Take the lines below beginning at the line that has "Cu4 -0.00204 0.00345 0.00606" and stopping after the line that has "Cu7 0.00180 -0.00333 -0.00340", and print them exactly as they are, with no other lines.

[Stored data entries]
##########
O14 0.00269 -0.00449 -0.00017
O15 0.00060 -0.00360 0.00471
O16 -0.00020 0.00085 0.00314
O17 0.00389 -0.00761 -0.00485
O18 -0.00577 0.01198 -0.00838
O19 0.00185 -0.00395 0.00082
O20 -0.00167 0.00252 0.00408
O21 -0.00219 0.00462 0.00492
O22 -0.00139 -0.00050 0.00678
O23 0.03595 0.01940 -0.00409
O24 0.00029 0.00188 0.00346
O25 -0.02410 0.00266 -0.01599
O26 -0.00033 0.00235 0.00167
O27 -0.11175 -0.08026 -0.16274
O28 0.03063 -0.00865 -0.01395
O29 -0.00093 0.00333 -0.00090
O30 0.00348 0.00093 0.00323
O31 0.00111 -0.00443 0.00640
O32 0.00071 -0.00005 0.00306
P1 0.00367 0.00150 -0.00507
P2 -0.00351 0.00001 -0.00772
P3 -0.00326 0.00006 -0.00675
P4 0.00349 0.00124 -0.00607
P5 0.00045 -0.00548 -0.00765
P6 0.06060 0.00678 0.13007
P7 -0.00297 0.00122 -0.00845
P8 -0.00083 0.00463 0.00213
Ca1 -0.00574 0.01423 0.03311
Ca2 -0.00083 0.00441 -0.00952
Cu1 0.00196 -0.00289 -0.00561
Cu2 -0.00040 -0.00072 -0.00214
Cu3 0.00204 -0.00345 -0.00606
Cu4 -0.00288 0.00367 -0.00253
Cu5 -0.00036 -0.00070 -0.00267
Cu6 -0.00271 0.00320 -0.00309
Cu7 0.00146 -0.00322 -0.00705
Cu8 0.00039 -0.00079 -0.00287
Cu9 0.01928 0.03010 0.04917
Cu10 -0.00158 0.00371 -0.00203

O27 moved by 0.00041 0.00109 -0.01496
O1 0.00144 -0.00486 -0.00388
O2 0.00020 -0.00082 -0.00315
O3 -0.00025 -0.00149 -0.00322
O4 -0.00090 0.00384 -0.00553
O5 -0.00265 0.00407 -0.00044
O6 0.00044 -0.00068 -0.00390
O7 -0.00008 0.00104 -0.00094
O8 -0.00022 0.00060 -0.00109
O9 0.00117 0.00059 -0.00409
O10 -0.00039 -0.00190 -0.00329
O11 -0.00269 0.00447 0.00017
O12 -0.00003 -0.00112 -0.00168
O13 -0.00066 0.00381 -0.00498
O14 0.00143 -0.00526 -0.00442
O15 -0.00019 -0.00131 -0.00193
O16 0.00141 0.00071 -0.00487
O17 0.00209 -0.00089 -0.00040
O18 0.00304 -0.01198 0.00959
O19 -0.00183 0.00097 -0.00341
O20 -0.00251 0.00268 -0.00174
O21 -0.00370 0.00389 0.00036
O22 0.00093 -0.00173 -0.00308
O23 -0.03557 -0.01904 0.01298
O24 -0.00024 0.00108 -0.00085
O25 0.02432 -0.00051 0.01226
O26 -0.00023 -0.00315 -0.01032
O27 0.10430 0.07940 0.15908
O28 -0.02678 0.00369 0.01177
O29 -0.00029 0.00294 -0.00470
O30 0.00086 -0.00112 -0.00175
O31 0.00007 -0.00182 -0.00078
O32 0.00209 0.00002 -0.00447
P1 0.00353 -0.00001 0.00770
P2 -0.00369 -0.00150 0.00506
P3 -0.00356 -0.00099 0.00605
P4 0.00333 -0.00031 0.00675
P5 0.00150 0.00053 0.00788
P6 -0.06029 -0.00156 -0.12876
P7 -0.00214 -0.00071 0.00418
P8 0.00584 -0.00512 0.00226
Ca1 0.00669 -0.02388 -0.02514
Ca2 0.00020 0.00462 0.00149
Cu1 0.00264 -0.00332 0.00320
Cu2 0.00038 0.00072 0.00269
Cu3 0.00289 -0.00367 0.00252
Cu4 -0.00204 0.00345 0.00606
Cu5 0.00039 0.00070 0.00212
Cu6 -0.00189 0.00302 0.00548
Cu7 0.00232 -0.00347 0.00201
Cu8 0.00074 0.00101 0.00255
Cu9 -0.01923 -0.02863 -0.04846
Cu10 -0.00216 0.00296 0.00711

O29 moved by 0.01500 0.00004 0.00003
O1 0.00220 -0.00442 -0.00134
O2 -0.00076 -0.00078 0.00168
O3 0.00003 -0.00098 -0.00066
O4 -0.00046 0.00194 -0.00074
O5 -0.00160 0.00567 0.00126
O6 -0.00359 -0.00019 0.00223
O7 0.00021 0.00157 0.00159
O8 0.01658 0.00370 0.00433
O9 0.00022 0.00065 0.00069
O10 -0.00007 -0.00115 -0.00071
O11 -0.00195 0.00496 0.00271
O12 0.00049 -0.00274 0.00255
O13 -0.00010 0.00219 -0.00069
O14 0.00200 -0.00471 -0.00192
O15 -0.00415 -0.00071 -0.00570
O16 0.00063 0.00096 -0.00176
O17 0.03382 -0.03612 0.02338
O18 -0.01134 0.00743 -0.01547
O19 -0.00378 0.01551 -0.00231
O20 -0.00208 0.00238 0.00188
O21 -0.00281 0.00432 0.00309
O22 -0.00044 -0.00109 0.00275
O23 -0.00010 0.00063 0.00626
O24 0.00007 0.00156 0.00174
O25 0.00264 0.00356 0.00855
O26 -0.00024 -0.00021 -0.00364
O27 -0.00322 -0.00055 -0.00115
O28 0.00174 -0.00353 0.00009
O29 -0.12909 0.04093 -0.09598
O30 0.00230 0.00007 0.00128
O31 0.00068 -0.00339 0.00352
O32 0.00128 -0.00003 0.00009
P1 0.00458 0.00013 -0.00048
P2 -0.00357 -0.00069 -0.00256
P3 -0.00356 -0.00347 0.00180
P4 0.00343 0.00061 -0.00093
P5 0.00102 -0.00259 -0.00133
P6 0.00276 0.00447 -0.00473
P7 -0.00261 0.00045 -0.00339
P8 0.08407 -0.05375 0.04312
Ca1 0.00061 -0.00481 0.00331
Ca2 -0.00033 0.00458 -0.00528
Cu1 0.01463 -0.00106 0.01871
Cu2 -0.00051 0.00043 0.00027
Cu3 0.00234 -0.00351 -0.00267
Cu4 -0.00248 0.00357 0.00136
Cu5 -0.00007 -0.00013 -0.00074
Cu6 -0.00238 0.00313 0.00036
Cu7 0.00180 -0.00333 -0.00340
Cu8 0.00050 -0.00008 -0.00070
Cu9 -0.00983 -0.00499 0.00332
Cu10 0.01053 0.02354 0.01634

O29 moved by -0.01500 -0.00004 -0.00003
O1 0.00195 -0.00456 -0.00217
O2 -0.00044 -0.00079 0.00008
O3 -0.00006 -0.00116 -0.00150
O4 -0.00041 0.00302 -0.00306
O5 -0.00253 0.00330 0.00222
O6 0.00280 -0.00111 -0.00197
O7 0.00010 0.00136 0.00078
O8 -0.01649 -0.00143 -0.00183
O9 0.00053 0.00061 -0.00084
O10 -0.00024 -0.00179 -0.00164
O11 -0.00217 0.00475 0.00188
O12 0.00039 -0.00221 0.00132
O13 -0.00028 0.00272 -0.00210
O14 0.00211 -0.00505 -0.00266
O15 0.00455 -0.00411 0.00838
O16 0.00059 0.00062 0.00002
O17 -0.02864 0.02850 -0.02937
O18 0.00847 -0.00761 0.01714
O19 0.00350 -0.01895 -0.00020
O20 -0.00210 0.00283 0.00046
O21 -0.00309 0.00418 0.00221
O22 -0.00003 -0.00113 0.00097
O23 0.00067 0.00013 0.00232
O24 -0.00003 0.00140 0.00089
O25 -0.00216 -0.00142 -0.01230
O26 -0.00035 -0.00055 -0.00490
O27 -0.00115 0.00074 -0.00037
O28 0.00247 -0.00166 -0.00240
O29 0.12763 -0.03292 0.09051
O30 0.00206 -0.00026 0.00020
O31 0.00049 -0.00287 0.00211
O32 0.00151 0.00001 -0.00149
P1 0.00264 0.00135 0.00309
P2 -0.00363 -0.00080 -0.00012
P3 -0.00327 0.00245 -0.00247
P4 0.00338 0.00032 0.00159
P5 0.00091 -0.00241 0.00153
P6 -0.00468 0.00051 0.00448
P7 -0.00250 0.00007 -0.00089
P8 -0.07762 0.05261 -0.03852
Ca1 0.00005 -0.00420 0.00462
Ca2 -0.00034 0.00444 -0.00273
Cu1 -0.01029 -0.00530 -0.02134
Cu2 0.00047 -0.00042 0.00027
Cu3 0.00258 -0.00362 -0.00089
Cu4 -0.00245 0.00356 0.00216
Cu5 0.00009 0.00013 0.00018
Cu6 -0.00222 0.00309 0.00202
Cu7 0.00197 -0.00336 -0.00165
Cu8 0.00064 0.00030 0.00037
Cu9 0.00873 0.00472 -0.00285
Cu10 -0.01410 -0.01808 -0.01153

O29 moved by -0.00531 0.01403 -0.00002
O1 0.00172 -0.00470 -0.00294
O2 -0.00016 -0.00080 -0.00139
O3 -0.00015 -0.00131 -0.00228
O4 -0.00045 0.00367 -0.00429
O5 -0.00405 0.00519 0.00415
O6 0.00153 -0.00292 -0.00719
O7 0.00001 0.00122 0.00002
O8 -0.00671 -0.00123 0.00450
O9 0.00082 0.00060 -0.00231
O10 -0.00003 -0.00224 -0.00257
O11 -0.00240 0.00463 0.00111
O12 0.00019 -0.00168 -0.00007
O13 -0.00045 0.00321 -0.00341
O14 0.00219 -0.00518 -0.00320
O15 0.00325 0.01798 -0.01422
O16 0.00024 0.00202 -0.00309
O17 -0.02814 0.02441 -0.02432
O18 0.00340 0.00378 -0.02059
O19 0.00470 0.07981 -0.00649
O20 -0.00223 0.00286 -0.00136
O21 -0.00336 0.00405 0.00138
O22 0.00035 -0.00116 -0.00076
O23 -0.00008 0.00179 0.00297
O24 -0.00012 0.00125 0.00009
O25 0.00456 0.00137 0.01105
O26 -0.00047 -0.00073 -0.00636
O27 -0.00309 0.00002 -0.00050
O28 0.00096 -0.00389 -0.00161
O29 0.08431 -0.43233 0.22694
O30 0.00171 -0.00053 -0.00074
O31 0.00031 -0.00239 0.00080
O32 0.00173 0.00002 -0.00293
P1 0.00112 0.00102 0.00567
P2 -0.00366 -0.00114 0.00222
P3 0.00098 -0.00517 -0.00201
P4 0.00335 0.00003 0.00393
P5 0.00103 -0.00230 0.00448
P6 0.00379 0.00094 -0.00241
P7 -0.00238 -0.00028 0.00144
P8 -0.06839 0.28583 -0.14752
Ca1 0.00091 -0.00551 0.00998
Ca2 -0.00031 0.00439 -0.00092
Cu1 -0.00131 0.01231 -0.01496
Cu2 0.00016 -0.00106 0.00038
Cu3 0.00275 -0.00363 0.00066
Cu4 -0.00205 0.00351 0.00365
Cu5 0.00023 0.00039 0.00106
Cu6 -0.00207 0.00306 0.00359
Cu7 0.00213 -0.00340 -0.00001
Cu8 0.00072 0.00063 0.00138
Cu9 0.00031 0.01076 -0.00204
Cu10 0.00263 0.00276 -0.00893

O29 moved by 0.00531 -0.01403 0.00002
O1 0.00242 -0.00429 -0.00059
O2 -0.00104 -0.00077 0.00310
O3 0.00011 -0.00084 0.00009
O4 -0.00043 0.00132 0.00043
O5 -0.00010 0.00365 -0.00066
O6 -0.00227 0.00168 0.00740
O7 0.00029 0.00171 0.00232
O8 0.00656 0.00323 -0.00244
O9 -0.00006 0.00065 0.00211
O10 -0.00029 -0.00071 0.00020
O11 -0.00172 0.00507 0.00346
O12 0.00068 -0.00325 0.00390
O13 0.00006 0.00171 0.00058
O14 0.00192 -0.00458 -0.00141
O15 -0.00298 -0.02320 0.01761
O16 0.00098 -0.00051 0.00137
O17 0.03311 -0.03255 0.01821
O18 -0.00597 -0.00390 0.02190
O19 -0.00411 -0.08035 0.00377
O20 -0.00196 0.00236 0.00365
O21 -0.00254 0.00445 0.00388
O22 -0.00081 -0.00106 0.00442
O23 0.00065 -0.00103 0.00558
O24 0.00016 0.00171 0.00250
O25 -0.00401 0.00098 -0.01464
O26 -0.00012 -0.00004 -0.00223
O27 -0.00127 0.00016 -0.00103
O28 0.00324 -0.00129 -0.00075
O29 -0.07747 0.41325 -0.21212
O30 0.00264 0.00033 0.00218
O31 0.00086 -0.00385 0.00478
O32 0.00106 -0.00004 0.00148
P1 0.00608 0.00047 -0.00294
P2 -0.00355 -0.00035 -0.00481
P3 -0.00779 0.00458 0.00133
P4 0.00346 0.00089 -0.00319
P5 0.00090 -0.00270 -0.00418
P6 -0.00566 0.00405 0.00221
P7 -0.00272 0.00079 -0.00564
P8 0.06744 -0.26102 0.13255
Ca1 -0.00023 -0.00351 -0.00194
Ca2 -0.00035 0.00463 -0.00702
Cu1 0.00595 -0.01893 0.01209
Cu2 -0.00016 0.00106 0.00016
Cu3 0.00218 -0.00350 -0.00416
Cu4 -0.00287 0.00361 -0.00008
Cu5 -0.00020 -0.00038 -0.00159
Cu6 -0.00253 0.00316 -0.00116
Cu7 0.00165 -0.00329 -0.00498
Cu8 0.00043 -0.00040 -0.00167
Cu9 -0.00140 -0.01095 0.00238
Cu10 -0.00819 0.00173 0.01363

O29 moved by -0.00041 -0.00109 0.01496
O1 0.00298 -0.00396 0.00130
O2 -0.00175 -0.00075 0.00667
O3 0.00032 -0.00046 0.00198
O4 -0.00017 0.00009 0.00398
O5 -0.00329 0.01178 0.00565
O6 -0.00199 -0.00027 0.00682
O7 0.00050 0.00212 0.00421
O8 0.00891 0.00761 0.00302
O9 -0.00077 0.00071 0.00564
O10 0.00026 -0.00040 0.00193
O11 -0.00119 0.00546 0.00533
O12 0.00102 -0.00443 0.00693
O13 0.00048 0.00052 0.00376
O14 0.00267 -0.00413 0.00055
O15 -0.00691 -0.02351 0.00128
O16 0.00015 0.00144 0.00214
O17 0.01946 -0.03154 -0.01087
O18 -0.00779 -0.04482 0.05284
O19 -0.00142 -0.00850 -0.02468
O20 -0.00183 0.00178 0.00758
O21 -0.00190 0.00476 0.00588
O22 -0.00173 -0.00099 0.00856
O23 -0.00023 -0.00010 0.00860
O24 0.00039 0.00208 0.00442
O25 0.00766 0.00775 0.00250
O26 0.00013 0.00057 0.00099
O27 -0.00040 0.00120 0.00129
O28 0.00342 -0.00201 0.00262
O29 -0.09282 0.22576 -0.38915
O30 0.00335 0.00104 0.00452
O31 0.00130 -0.00502 0.00797
O32 0.00053 -0.00009 0.00500
P1 0.00628 0.00058 -0.00963
P2 -0.00345 0.00014 -0.01044
P3 -0.00300 -0.01164 -0.00005
P4 0.00354 0.00157 -0.00887
P5 0.00080 -0.00300 -0.01100
P6 -0.00390 0.00293 -0.00554
P7 -0.00299 0.00164 -0.01130
P8 0.04382 -0.13932 0.19992
Ca1 -0.00132 -0.00375 -0.00768
Ca2 -0.00039 0.00465 -0.01209
Cu1 0.02347 -0.00490 0.11671
Cu2 -0.00216 -0.00019 -0.00097
Cu3 0.00177 -0.00333 -0.00803
Cu4 -0.00295 0.00383 -0.00346
Cu5 -0.00054 -0.00100 -0.00370
Cu6 -0.00289 0.00323 -0.00494
Cu7 0.00126 -0.00321 -0.00896
Cu8 0.00019 -0.00122 -0.00411
Cu9 0.00665 -0.00580 0.00262
Cu10 0.00645 0.01505 0.04229

O29 moved by 0.00041 0.00109 -0.01496
O1 0.00117 -0.00502 -0.00481
O2 0.00055 -0.00082 -0.00492
O3 -0.00035 -0.00168 -0.00414
O4 -0.00070 0.00487 -0.00778
O5 -0.00094 -0.00269 -0.00206
O6 0.00129 -0.00108 -0.00655
O7 -0.00020 0.00081 -0.00185
O8 -0.00889 -0.00544 -0.00091
O9 0.00152 0.00055 -0.00580
O10 -0.00057 -0.00254 -0.00428
O11 -0.00293 0.00425 -0.00075
O12 -0.00015 -0.00052 -0.00307
O13 -0.00086 0.00439 -0.00656
O14 0.00144 -0.00562 -0.00513
O15 0.00711 0.01812 0.00158
O16 0.00107 0.00011 -0.00390
O17 -0.01376 0.02316 0.00596
O18 0.00557 0.04637 -0.05354
O19 0.00126 0.00544 0.02223
O20 -0.00235 0.00343 -0.00525
O21 -0.00400 0.00374 -0.00060
O22 0.00127 -0.00124 -0.00485
O23 0.00083 0.00088 -0.00001
O24 -0.00035 0.00088 -0.00181
O25 -0.00735 -0.00571 -0.00619
O26 -0.00072 -0.00133 -0.00954
O27 -0.00398 -0.00102 -0.00276
O28 0.00076 -0.00320 -0.00492
O29 0.09133 -0.23164 0.37790
O30 0.00099 -0.00123 -0.00304
O31 -0.00013 -0.00123 -0.00235
O32 0.00226 0.00007 -0.00641
P1 0.00095 0.00090 0.01221
P2 -0.00375 -0.00163 0.00778
P3 -0.00376 0.01070 -0.00051
P4 0.00327 -0.00064 0.00954
P5 0.00113 -0.00200 0.01123
P6 0.00200 0.00207 0.00522
P7 -0.00212 -0.00112 0.00703
P8 -0.04161 0.15095 -0.19950
Ca1 0.00202 -0.00528 0.01568
Ca2 -0.00028 0.00438 0.00409
Cu1 -0.01587 -0.00250 -0.10857
Cu2 0.00209 0.00020 0.00153
Cu3 0.00314 -0.00379 0.00448
Cu4 -0.00197 0.00329 0.00699
Cu5 0.00057 0.00100 0.00314
Cu6 -0.00171 0.00298 0.00733
Cu7 0.00252 -0.00348 0.00392
Cu8 0.00095 0.00144 0.00379
Cu9 -0.00786 0.00560 -0.00243
Cu10 -0.00986 -0.00821 -0.03680

P1 moved by 0.01500 0.00004 0.00003
O1 0.00217 -0.00445 -0.00162
O2 -0.00126 -0.00054 0.00064
O3 -0.00003 -0.00113 -0.00107
O4 0.08192 -0.04608 0.04647
O5 -0.00552 0.00780 -0.00454
O6 0.13207 -0.02026 -0.12816
O7 -0.00391 -0.00024 0.00751
O8 -0.00794 -0.00134 -0.00532
O9 0.00021 0.00144 0.00117
O10 0.11054 0.13101 0.07626
O11 -0.00038 0.00560 0.00114
O12 0.00030 0.00209 0.00277
O13 -0.00007 0.00249 -0.00138
O14 0.41447 -0.01453 0.07149
O15 0.00379 0.00301 0.00077
O16 0.00239 -0.00392 -0.00397
O17 0.00333 -0.00470 -0.00287
O18 -0.00145 -0.00056 0.00116
O19 -0.00004 -0.00191 -0.00212
O20 -0.00209 0.00259 0.00129
O21 -0.00292 0.00426 0.00271
O22 -0.00026 -0.00111 0.00198
O23 0.00028 0.00039 0.00439
O24 0.00003 0.00149 0.00137
O25 0.00028 0.00111 -0.00173
O26 -0.00029 -0.00036 -0.00418
O27 -0.00217 0.00012 -0.00068
O28 0.00212 -0.00260 -0.00105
##########
(ANSWER AREA):
Cu4 -0.00204 0.00345 0.00606
Cu5 0.00039 0.00070 0.00212
Cu6 -0.00189 0.00302 0.00548
Cu7 0.00232 -0.00347 0.00201
Cu8 0.00074 0.00101 0.00255
Cu9 -0.01923 -0.02863 -0.04846
Cu10 -0.00216 0.00296 0.00711

O29 moved by 0.01500 0.00004 0.00003
O1 0.00220 -0.00442 -0.00134
O2 -0.00076 -0.00078 0.00168
O3 0.00003 -0.00098 -0.00066
O4 -0.00046 0.00194 -0.00074
O5 -0.00160 0.00567 0.00126
O6 -0.00359 -0.00019 0.00223
O7 0.00021 0.00157 0.00159
O8 0.01658 0.00370 0.00433
O9 0.00022 0.00065 0.00069
O10 -0.00007 -0.00115 -0.00071
O11 -0.00195 0.00496 0.00271
O12 0.00049 -0.00274 0.00255
O13 -0.00010 0.00219 -0.00069
O14 0.00200 -0.00471 -0.00192
O15 -0.00415 -0.00071 -0.00570
O16 0.00063 0.00096 -0.00176
O17 0.03382 -0.03612 0.02338
O18 -0.01134 0.00743 -0.01547
O19 -0.00378 0.01551 -0.00231
O20 -0.00208 0.00238 0.00188
O21 -0.00281 0.00432 0.00309
O22 -0.00044 -0.00109 0.00275
O23 -0.00010 0.00063 0.00626
O24 0.00007 0.00156 0.00174
O25 0.00264 0.00356 0.00855
O26 -0.00024 -0.00021 -0.00364
O27 -0.00322 -0.00055 -0.00115
O28 0.00174 -0.00353 0.00009
O29 -0.12909 0.04093 -0.09598
O30 0.00230 0.00007 0.00128
O31 0.00068 -0.00339 0.00352
O32 0.00128 -0.00003 0.00009
P1 0.00458 0.00013 -0.00048
P2 -0.00357 -0.00069 -0.00256
P3 -0.00356 -0.00347 0.00180
P4 0.00343 0.00061 -0.00093
P5 0.00102 -0.00259 -0.00133
P6 0.00276 0.00447 -0.00473
P7 -0.00261 0.00045 -0.00339
P8 0.08407 -0.05375 0.04312
Ca1 0.00061 -0.00481 0.00331
Ca2 -0.00033 0.00458 -0.00528
Cu1 0.01463 -0.00106 0.01871
Cu2 -0.00051 0.00043 0.00027
Cu3 0.00234 -0.00351 -0.00267
Cu4 -0.00248 0.00357 0.00136
Cu5 -0.00007 -0.00013 -0.00074
Cu6 -0.00238 0.00313 0.00036
Cu7 0.00180 -0.00333 -0.00340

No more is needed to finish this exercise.